◆ HOW TO COMPLETE THIS TASK
Please return only the lines from the one holding "SiMe3(NHSiMe3) adsorbed on" through the one holding "At the r²SCAN +", exactly as they appear in the records below, both ends included.

────

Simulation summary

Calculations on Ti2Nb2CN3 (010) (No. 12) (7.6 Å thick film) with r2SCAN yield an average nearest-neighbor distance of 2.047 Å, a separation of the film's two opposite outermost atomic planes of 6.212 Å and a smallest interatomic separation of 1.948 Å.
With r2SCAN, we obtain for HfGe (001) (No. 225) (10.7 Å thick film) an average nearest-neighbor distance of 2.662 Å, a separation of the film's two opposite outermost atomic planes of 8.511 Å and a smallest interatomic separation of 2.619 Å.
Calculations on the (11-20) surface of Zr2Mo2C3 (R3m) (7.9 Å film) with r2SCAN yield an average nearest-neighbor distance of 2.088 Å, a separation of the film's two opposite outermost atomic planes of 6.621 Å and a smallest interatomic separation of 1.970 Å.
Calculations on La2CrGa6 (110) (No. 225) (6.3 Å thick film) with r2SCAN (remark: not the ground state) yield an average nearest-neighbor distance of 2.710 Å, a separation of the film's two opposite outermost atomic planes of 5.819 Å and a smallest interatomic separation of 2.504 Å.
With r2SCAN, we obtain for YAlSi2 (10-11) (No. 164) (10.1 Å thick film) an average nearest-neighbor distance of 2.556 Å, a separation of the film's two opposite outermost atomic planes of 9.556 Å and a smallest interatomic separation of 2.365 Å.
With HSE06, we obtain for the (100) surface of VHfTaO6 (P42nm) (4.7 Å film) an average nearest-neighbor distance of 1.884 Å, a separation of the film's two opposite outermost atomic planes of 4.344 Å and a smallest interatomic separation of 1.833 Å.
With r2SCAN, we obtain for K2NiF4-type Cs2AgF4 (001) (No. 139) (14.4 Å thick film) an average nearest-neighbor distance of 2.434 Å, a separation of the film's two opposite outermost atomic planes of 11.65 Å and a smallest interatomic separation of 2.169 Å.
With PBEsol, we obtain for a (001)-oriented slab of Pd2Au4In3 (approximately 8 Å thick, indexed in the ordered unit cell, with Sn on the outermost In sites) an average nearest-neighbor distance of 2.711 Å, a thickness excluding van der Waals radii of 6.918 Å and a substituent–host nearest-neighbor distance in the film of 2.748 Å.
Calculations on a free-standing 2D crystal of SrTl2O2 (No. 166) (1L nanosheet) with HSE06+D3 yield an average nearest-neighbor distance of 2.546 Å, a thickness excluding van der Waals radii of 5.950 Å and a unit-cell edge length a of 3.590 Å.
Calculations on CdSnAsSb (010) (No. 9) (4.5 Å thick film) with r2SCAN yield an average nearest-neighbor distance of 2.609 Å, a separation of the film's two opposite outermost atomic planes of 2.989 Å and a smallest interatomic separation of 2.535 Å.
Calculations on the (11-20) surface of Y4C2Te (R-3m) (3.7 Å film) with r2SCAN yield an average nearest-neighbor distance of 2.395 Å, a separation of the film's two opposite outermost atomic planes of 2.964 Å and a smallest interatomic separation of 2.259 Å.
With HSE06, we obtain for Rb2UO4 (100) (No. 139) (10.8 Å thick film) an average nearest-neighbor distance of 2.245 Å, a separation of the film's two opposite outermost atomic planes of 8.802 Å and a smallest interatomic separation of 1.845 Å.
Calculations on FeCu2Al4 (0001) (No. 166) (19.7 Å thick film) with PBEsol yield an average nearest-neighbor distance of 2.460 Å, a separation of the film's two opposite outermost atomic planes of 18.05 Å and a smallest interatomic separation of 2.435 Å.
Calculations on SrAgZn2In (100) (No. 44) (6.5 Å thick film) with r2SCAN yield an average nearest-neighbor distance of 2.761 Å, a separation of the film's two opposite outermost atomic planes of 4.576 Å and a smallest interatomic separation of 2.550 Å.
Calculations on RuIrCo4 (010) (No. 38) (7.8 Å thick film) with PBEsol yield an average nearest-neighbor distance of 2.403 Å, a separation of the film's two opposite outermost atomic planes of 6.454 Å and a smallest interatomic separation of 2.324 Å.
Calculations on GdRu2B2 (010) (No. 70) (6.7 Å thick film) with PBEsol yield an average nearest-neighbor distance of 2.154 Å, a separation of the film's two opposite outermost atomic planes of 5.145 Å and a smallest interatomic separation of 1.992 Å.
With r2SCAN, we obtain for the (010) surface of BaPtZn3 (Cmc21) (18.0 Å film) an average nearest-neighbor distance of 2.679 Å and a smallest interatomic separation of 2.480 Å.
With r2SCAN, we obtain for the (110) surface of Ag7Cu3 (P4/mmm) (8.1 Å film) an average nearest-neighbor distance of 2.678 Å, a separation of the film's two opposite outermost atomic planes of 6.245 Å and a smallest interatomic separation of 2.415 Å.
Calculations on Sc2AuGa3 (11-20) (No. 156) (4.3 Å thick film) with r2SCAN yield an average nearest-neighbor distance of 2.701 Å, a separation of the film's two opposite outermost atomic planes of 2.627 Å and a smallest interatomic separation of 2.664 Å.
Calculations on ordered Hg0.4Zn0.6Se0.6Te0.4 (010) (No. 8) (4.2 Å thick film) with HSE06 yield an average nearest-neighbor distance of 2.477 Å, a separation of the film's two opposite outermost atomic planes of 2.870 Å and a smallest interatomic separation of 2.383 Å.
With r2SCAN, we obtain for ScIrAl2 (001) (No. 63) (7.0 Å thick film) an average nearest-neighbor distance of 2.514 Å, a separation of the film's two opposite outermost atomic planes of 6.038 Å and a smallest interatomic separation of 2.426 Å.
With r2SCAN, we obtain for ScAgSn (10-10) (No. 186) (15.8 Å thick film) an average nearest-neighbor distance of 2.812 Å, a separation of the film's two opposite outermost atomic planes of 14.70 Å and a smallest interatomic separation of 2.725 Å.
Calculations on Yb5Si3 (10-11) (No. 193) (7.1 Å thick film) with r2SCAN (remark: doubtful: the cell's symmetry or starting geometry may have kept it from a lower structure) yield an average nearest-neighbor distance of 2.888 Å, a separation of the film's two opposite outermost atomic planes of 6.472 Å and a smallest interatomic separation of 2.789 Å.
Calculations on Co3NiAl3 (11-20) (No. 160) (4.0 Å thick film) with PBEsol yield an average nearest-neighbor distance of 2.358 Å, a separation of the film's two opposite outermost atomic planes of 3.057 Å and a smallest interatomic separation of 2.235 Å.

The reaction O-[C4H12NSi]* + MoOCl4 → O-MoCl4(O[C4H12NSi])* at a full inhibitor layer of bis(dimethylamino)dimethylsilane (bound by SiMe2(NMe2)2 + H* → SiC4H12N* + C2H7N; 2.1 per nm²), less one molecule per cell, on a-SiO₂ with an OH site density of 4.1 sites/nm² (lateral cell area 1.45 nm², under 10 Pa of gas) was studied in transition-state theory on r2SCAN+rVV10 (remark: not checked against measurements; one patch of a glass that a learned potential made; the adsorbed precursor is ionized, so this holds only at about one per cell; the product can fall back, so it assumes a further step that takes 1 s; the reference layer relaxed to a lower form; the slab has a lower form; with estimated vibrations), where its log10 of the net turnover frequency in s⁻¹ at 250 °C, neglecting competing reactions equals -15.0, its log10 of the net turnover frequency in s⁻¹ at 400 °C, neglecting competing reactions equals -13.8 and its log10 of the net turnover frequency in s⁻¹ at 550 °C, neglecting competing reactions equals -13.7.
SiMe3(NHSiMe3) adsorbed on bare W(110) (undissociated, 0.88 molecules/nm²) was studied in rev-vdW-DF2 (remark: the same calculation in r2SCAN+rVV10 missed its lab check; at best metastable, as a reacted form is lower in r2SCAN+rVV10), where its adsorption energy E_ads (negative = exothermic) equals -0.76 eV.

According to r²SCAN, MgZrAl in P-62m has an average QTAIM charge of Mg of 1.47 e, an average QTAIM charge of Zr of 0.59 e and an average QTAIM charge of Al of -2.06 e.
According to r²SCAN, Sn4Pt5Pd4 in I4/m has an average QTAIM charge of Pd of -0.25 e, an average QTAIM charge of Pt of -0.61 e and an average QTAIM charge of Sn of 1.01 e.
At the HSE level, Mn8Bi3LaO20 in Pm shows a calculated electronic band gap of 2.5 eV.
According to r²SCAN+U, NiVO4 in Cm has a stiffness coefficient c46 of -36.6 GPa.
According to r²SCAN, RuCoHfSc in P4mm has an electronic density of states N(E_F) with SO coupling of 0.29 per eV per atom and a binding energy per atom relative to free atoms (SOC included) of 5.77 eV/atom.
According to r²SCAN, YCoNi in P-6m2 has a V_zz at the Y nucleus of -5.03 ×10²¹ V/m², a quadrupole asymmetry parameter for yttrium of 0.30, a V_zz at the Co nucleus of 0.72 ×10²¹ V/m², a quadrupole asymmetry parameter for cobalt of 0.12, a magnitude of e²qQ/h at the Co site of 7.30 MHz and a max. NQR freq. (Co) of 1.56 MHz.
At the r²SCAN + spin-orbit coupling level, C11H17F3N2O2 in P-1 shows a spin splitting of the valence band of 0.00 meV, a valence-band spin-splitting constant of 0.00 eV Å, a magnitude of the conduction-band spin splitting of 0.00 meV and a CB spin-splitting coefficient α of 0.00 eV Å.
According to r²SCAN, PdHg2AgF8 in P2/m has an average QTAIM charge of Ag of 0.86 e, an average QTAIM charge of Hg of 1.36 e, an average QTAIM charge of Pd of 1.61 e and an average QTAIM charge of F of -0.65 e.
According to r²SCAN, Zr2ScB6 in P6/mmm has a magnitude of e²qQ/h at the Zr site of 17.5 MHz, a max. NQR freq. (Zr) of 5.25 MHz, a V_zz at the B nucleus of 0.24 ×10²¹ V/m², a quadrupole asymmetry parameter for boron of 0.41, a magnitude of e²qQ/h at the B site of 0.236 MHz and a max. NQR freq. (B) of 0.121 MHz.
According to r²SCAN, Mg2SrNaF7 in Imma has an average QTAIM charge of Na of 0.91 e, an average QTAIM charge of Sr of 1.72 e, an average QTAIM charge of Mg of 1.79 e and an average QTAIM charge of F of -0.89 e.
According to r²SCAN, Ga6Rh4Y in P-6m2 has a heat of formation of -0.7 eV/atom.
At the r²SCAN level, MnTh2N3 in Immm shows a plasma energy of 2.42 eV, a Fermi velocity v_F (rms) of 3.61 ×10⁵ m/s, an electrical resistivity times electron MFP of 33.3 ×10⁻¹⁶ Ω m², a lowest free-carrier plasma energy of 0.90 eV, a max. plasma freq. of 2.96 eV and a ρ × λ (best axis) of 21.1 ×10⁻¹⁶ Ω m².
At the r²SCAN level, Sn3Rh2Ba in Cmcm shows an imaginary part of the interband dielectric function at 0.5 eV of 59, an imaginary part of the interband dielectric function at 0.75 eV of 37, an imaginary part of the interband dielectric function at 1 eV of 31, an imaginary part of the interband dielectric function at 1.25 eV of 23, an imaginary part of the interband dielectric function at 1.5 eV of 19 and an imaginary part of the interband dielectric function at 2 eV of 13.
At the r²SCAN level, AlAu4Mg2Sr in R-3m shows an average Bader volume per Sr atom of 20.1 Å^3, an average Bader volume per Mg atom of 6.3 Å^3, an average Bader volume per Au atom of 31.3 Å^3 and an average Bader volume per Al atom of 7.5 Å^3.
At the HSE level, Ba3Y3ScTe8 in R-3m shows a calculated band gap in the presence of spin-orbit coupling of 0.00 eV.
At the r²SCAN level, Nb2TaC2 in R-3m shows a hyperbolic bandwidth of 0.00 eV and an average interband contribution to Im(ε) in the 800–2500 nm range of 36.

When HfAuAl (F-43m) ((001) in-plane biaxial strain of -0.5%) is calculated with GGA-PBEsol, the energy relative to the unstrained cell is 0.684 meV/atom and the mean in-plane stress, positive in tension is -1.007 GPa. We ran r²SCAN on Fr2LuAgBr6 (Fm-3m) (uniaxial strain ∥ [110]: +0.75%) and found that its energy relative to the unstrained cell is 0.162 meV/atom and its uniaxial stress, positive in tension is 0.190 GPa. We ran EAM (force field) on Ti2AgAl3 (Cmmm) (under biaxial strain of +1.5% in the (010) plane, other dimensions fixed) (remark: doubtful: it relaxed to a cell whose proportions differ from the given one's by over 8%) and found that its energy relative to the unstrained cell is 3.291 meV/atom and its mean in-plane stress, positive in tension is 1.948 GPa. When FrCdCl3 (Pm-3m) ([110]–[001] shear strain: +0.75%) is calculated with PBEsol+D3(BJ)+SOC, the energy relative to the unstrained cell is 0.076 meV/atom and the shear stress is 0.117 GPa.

────

◆ WORKED SOLUTION
SiMe3(NHSiMe3) adsorbed on bare W(110) (undissociated, 0.88 molecules/nm²) was studied in rev-vdW-DF2 (remark: the same calculation in r2SCAN+rVV10 missed its lab check; at best metastable, as a reacted form is lower in r2SCAN+rVV10), where its adsorption energy E_ads (negative = exothermic) equals -0.76 eV.

According to r²SCAN, MgZrAl in P-62m has an average QTAIM charge of Mg of 1.47 e, an average QTAIM charge of Zr of 0.59 e and an average QTAIM charge of Al of -2.06 e.
According to r²SCAN, Sn4Pt5Pd4 in I4/m has an average QTAIM charge of Pd of -0.25 e, an average QTAIM charge of Pt of -0.61 e and an average QTAIM charge of Sn of 1.01 e.
At the HSE level, Mn8Bi3LaO20 in Pm shows a calculated electronic band gap of 2.5 eV.
According to r²SCAN+U, NiVO4 in Cm has a stiffness coefficient c46 of -36.6 GPa.
According to r²SCAN, RuCoHfSc in P4mm has an electronic density of states N(E_F) with SO coupling of 0.29 per eV per atom and a binding energy per atom relative to free atoms (SOC included) of 5.77 eV/atom.
According to r²SCAN, YCoNi in P-6m2 has a V_zz at the Y nucleus of -5.03 ×10²¹ V/m², a quadrupole asymmetry parameter for yttrium of 0.30, a V_zz at the Co nucleus of 0.72 ×10²¹ V/m², a quadrupole asymmetry parameter for cobalt of 0.12, a magnitude of e²qQ/h at the Co site of 7.30 MHz and a max. NQR freq. (Co) of 1.56 MHz.
At the r²SCAN + spin-orbit coupling level, C11H17F3N2O2 in P-1 shows a spin splitting of the valence band of 0.00 meV, a valence-band spin-splitting constant of 0.00 eV Å, a magnitude of the conduction-band spin splitting of 0.00 meV and a CB spin-splitting coefficient α of 0.00 eV Å.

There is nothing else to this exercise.